- _Work item_
Copy out, from the data below, each line in which the word "this" occurs.

Saved entries:
Segment Open
Estimated by a model fitted to DFT

{"compound": "SiTe2 (0001) grown on InF3 (0001)", "method": "ML-r2SCAN+rVV10", "remark": "this method failed a lab check: work of separation", "interface separation energy [J/m²]": 0.11}
{"compound": "Ta3Al2C (100) grown on Hf3Si2 (100)", "method": "ML-r2SCAN+rVV10", "interface separation energy [J/m²]": 5.12}
{"compound": "BaMoO3 (100) grown on SrS (100)", "method": "ML-r2SCAN+rVV10", "remark": "this method failed a lab check: work of separation", "interface separation energy [J/m²]": 0.85}
{"compound": "ZnGa2O4 (110) grown on AlInAs2 (100) [zincblende (110)]", "method": "ML-r2SCAN+rVV10", "interface separation energy [J/m²]": 1.71}
{"compound": "R-3m Ti5Al2C3(0001) on Pbcn Mo2C(010)", "method": "ML-r2SCAN+rVV10", "interface separation energy [J/m²]": 4.68}
{"compound": "TaNi3 (010) grown on Ca2V2O7 (101)", "method": "ML-r2SCAN+rVV10", "remark": "this method failed a lab check: work of separation", "interface separation energy [J/m²]": 1.68}
{"compound": "Ti3O (10-11) grown on YbHg (110)", "method": "ML-r2SCAN+rVV10", "interface separation energy [J/m²]": 2.32}
{"compound": "P4/mmm PdHg(111) on P-3m1 SrMg2As2(0001)", "method": "ML-r2SCAN+rVV10", "remark": "this method failed a lab check: work of separation", "interface separation energy [J/m²]": 1.65}
{"compound": "Pm-3m CsAu(110) on Pm-3m LaAlO3(110)", "method": "ML-r2SCAN+rVV10", "interface separation energy [J/m²]": 0.57}
{"compound": "Pm-3n V3Sn(100) on R-3m CuRhO2(01-12)", "method": "ML-r2SCAN+rVV10", "remark": "this method failed a lab check: work of separation", "interface separation energy [J/m²]": 3.14}
{"compound": "KCuO2 (110) grown on CuInS2 (101)", "method": "ML-r2SCAN+rVV10", "interface separation energy [J/m²]": 0.61}
{"compound": "Pnnm RuAs2(010) on P63/mmc LiO(0001)", "method": "ML-r2SCAN+rVV10", "interface separation energy [J/m²]": 2.2}
{"compound": "rhombohedral Ga2O3 (01-12) grown on Sr4P2O (101)", "method": "ML-r2SCAN+rVV10", "interface separation energy [J/m²]": 1.71}
{"compound": "ThSiO4 (110) grown on CaCrO4 (110)", "method": "ML-r2SCAN+rVV10", "interface separation energy [J/m²]": 0.94}
{"compound": "Fe3Al2Si4 (010) grown on InTe (110)", "method": "ML-r2SCAN+rVV10", "interface separation energy [J/m²]": 1.61}
{"compound": "Nb3Si (110) grown on TiSi (110)", "method": "ML-r2SCAN+rVV10", "interface separation energy [J/m²]": 4.35}
{"compound": "Al (100) grown on ZrTe2 (0001)", "method": "ML-r2SCAN+rVV10", "interface separation energy [J/m²]": 0.52}
{"compound": "NbPd3 (112) grown on La2O2Se (0001)", "method": "ML-r2SCAN+rVV10", "remark": "this method failed a lab check: work of separation", "interface separation energy [J/m²]": 1.71}
{"compound": "CuSe2 (010) grown on PbTi3O7 (001)", "method": "ML-r2SCAN+rVV10", "remark": "this method failed a lab check: work of separation", "interface separation energy [J/m²]": 0.31}
{"compound": "Er (10-10) grown on MgPd (110)", "method": "ML-r2SCAN+rVV10", "interface separation energy [J/m²]": 2.47}
{"compound": "Al (111) grown on TaIr3 (110)", "method": "ML-r2SCAN+rVV10", "interface separation energy [J/m²]": 5.1}
{"compound": "Nb2Se (100) grown on TiIr3 (110)", "method": "ML-r2SCAN+rVV10", "interface separation energy [J/m²]": 3.56}
{"compound": "LaZn5 (10-10) grown on Ba2ZnSb2 (110)", "method": "ML-r2SCAN+rVV10", "remark": "this method failed a lab check: work of separation", "interface separation energy [J/m²]": 0.99}
{"compound": "MgAl2C2 (10-11) grown on Tm2O2S (0001)", "method": "ML-r2SCAN+rVV10", "interface separation energy [J/m²]": 1.55}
Segment Closed
- _Answer area_
{"compound": "SiTe2 (0001) grown on InF3 (0001)", "method": "ML-r2SCAN+rVV10", "remark": "this method failed a lab check: work of separation", "interface separation energy [J/m²]": 0.11}
{"compound": "BaMoO3 (100) grown on SrS (100)", "method": "ML-r2SCAN+rVV10", "remark": "this method failed a lab check: work of separation", "interface separation energy [J/m²]": 0.85}
{"compound": "TaNi3 (010) grown on Ca2V2O7 (101)", "method": "ML-r2SCAN+rVV10", "remark": "this method failed a lab check: work of separation", "interface separation energy [J/m²]": 1.68}
{"compound": "P4/mmm PdHg(111) on P-3m1 SrMg2As2(0001)", "method": "ML-r2SCAN+rVV10", "remark": "this method failed a lab check: work of separation", "interface separation energy [J/m²]": 1.65}
{"compound": "Pm-3n V3Sn(100) on R-3m CuRhO2(01-12)", "method": "ML-r2SCAN+rVV10", "remark": "this method failed a lab check: work of separation", "interface separation energy [J/m²]": 3.14}
{"compound": "NbPd3 (112) grown on La2O2Se (0001)", "method": "ML-r2SCAN+rVV10", "remark": "this method failed a lab check: work of separation", "interface separation energy [J/m²]": 1.71}
{"compound": "CuSe2 (010) grown on PbTi3O7 (001)", "method": "ML-r2SCAN+rVV10", "remark": "this method failed a lab check: work of separation", "interface separation energy [J/m²]": 0.31}
{"compound": "LaZn5 (10-10) grown on Ba2ZnSb2 (110)", "method": "ML-r2SCAN+rVV10", "remark": "this method failed a lab check: work of separation", "interface separation energy [J/m²]": 0.99}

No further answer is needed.